The entire listing below should be output exactly as it stands.

Provided material
[Start of Attachment]

Formula & Symmetry & Case & Method & Remark & Result \\
\hline
Al & Fm-3m & cleavage along a (111) plane doped with Mg at Al sites, Mg coverage 3.63 atoms nm⁻² or 1 per 4 primitive 1×1 cells, no net cell charge, cleavage through a 2.30 Å interlayer gap & r2SCAN & - & decohesion energy without relaxation at a separation of 0.25 Å beyond the equilibrium interplanar spacing 0.147 J/m²; decohesion energy without relaxation at a separation of 0.45 Å beyond the equilibrium interplanar spacing 0.378 J/m²; decohesion energy without relaxation at a separation of 0.49 Å beyond the equilibrium interplanar spacing 0.428 J/m²; decohesion energy without relaxation at a separation of 0.65 Å beyond the equilibrium interplanar spacing 0.624 J/m²; decohesion energy without relaxation at a separation of 0.9 Å beyond the equilibrium interplanar spacing 0.893 J/m²; decohesion energy without relaxation at a separation of 1.4 Å beyond the equilibrium interplanar spacing 1.270 J/m² \\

[End of Attachment]

Solution for this exercise
Formula & Symmetry & Case & Method & Remark & Result \\
\hline
Al & Fm-3m & cleavage along a (111) plane doped with Mg at Al sites, Mg coverage 3.63 atoms nm⁻² or 1 per 4 primitive 1×1 cells, no net cell charge, cleavage through a 2.30 Å interlayer gap & r2SCAN & - & decohesion energy without relaxation at a separation of 0.25 Å beyond the equilibrium interplanar spacing 0.147 J/m²; decohesion energy without relaxation at a separation of 0.45 Å beyond the equilibrium interplanar spacing 0.378 J/m²; decohesion energy without relaxation at a separation of 0.49 Å beyond the equilibrium interplanar spacing 0.428 J/m²; decohesion energy without relaxation at a separation of 0.65 Å beyond the equilibrium interplanar spacing 0.624 J/m²; decohesion energy without relaxation at a separation of 0.9 Å beyond the equilibrium interplanar spacing 0.893 J/m²; decohesion energy without relaxation at a separation of 1.4 Å beyond the equilibrium interplanar spacing 1.270 J/m² \\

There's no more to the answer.